Take the lines from the beginning of the data below through the line holding "With r²SCAN, we obtain for MnGeO<sub>4</sub>" and return exactly those.

Dataset entries:
----------
Simulation summary

With r²SCAN, we obtain for Fe<sub>2</sub>Al<sub>5</sub>Ge<sub>3</sub> (Cm, No. 8) a largest atomic magnetic moment of 1.83 Bohr magnetons, a spontaneous magnetization of 0.00 T and a modulus of the electron spin polarization P(E<sub>F</sub>) of 0.00 %.
With r²SCAN, we obtain for MnGeO<sub>4</sub> (I4<sub>1</sub>md, No. 109) a heat of formation of -1.91 eV per atom.
Calculations on GaNb<sub>3</sub>N<sub>6</sub> (R3, No. 146) with r²SCAN yield a heat of formation of -0.80 eV per atom.
Calculations on Cu<sub>3</sub>AlO<sub>6</sub> (C2/m, No. 12) with r2SCAN+U yield a magnetic moment of 0.00 μ_B/atom.
With r2SCAN+U, we obtain for TiVO<sub>4</sub> (Amm2, No. 38) a shear modulus μ of 107 GPa and an elastic modulus (E) of 272 GPa.
With r²SCAN, we obtain for MgReN<sub>3</sub> (Cmme, No. 67) a heat of formation of -0.36 eV per atom.
With r2SCAN+rVV10, we obtain for silicon monosulfide (Pmna, No. 53) a shear modulus μ of 24 GPa and an elastic modulus (E) of 57 GPa.
Calculations on BiNi<sub>3</sub>O<sub>6</sub> (Pc, No. 7) with r2SCAN+U+rVV10 yield an atomic volume of 10.4 Å³/atom.
With r²SCAN, we obtain for CuIn2GeO6 (Pnma) a heat of formation of -1.61 eV per atom.
Calculations on BiV<sub>5</sub>O<sub>10</sub> (P1, No. 1) with r2SCAN+U (remark: not an altermagnet) yield a transport spin polarization for the optimal current direction of 0.00 %, a maximum altermagnetic splitting ΔE<sub>max</sub> of 0.00 eV and an average altermagnetic (AM) splitting of opposite-spin bands of 0.000 eV.
Calculations on Mg<sub>2</sub>NbN<sub>3</sub> (C2/c, No. 15) with HSE06 yield a theoretical direct gap E<sub>g</sub>^dir of 1.72 eV.
With r²SCAN, we obtain for Lu8Zr2V2Mo3Fe15 (R-3m) a heat of formation of -0.05 eV per atom.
----------
Your solution »
Simulation summary

With r²SCAN, we obtain for Fe<sub>2</sub>Al<sub>5</sub>Ge<sub>3</sub> (Cm, No. 8) a largest atomic magnetic moment of 1.83 Bohr magnetons, a spontaneous magnetization of 0.00 T and a modulus of the electron spin polarization P(E<sub>F</sub>) of 0.00 %.
With r²SCAN, we obtain for MnGeO<sub>4</sub> (I4<sub>1</sub>md, No. 109) a heat of formation of -1.91 eV per atom.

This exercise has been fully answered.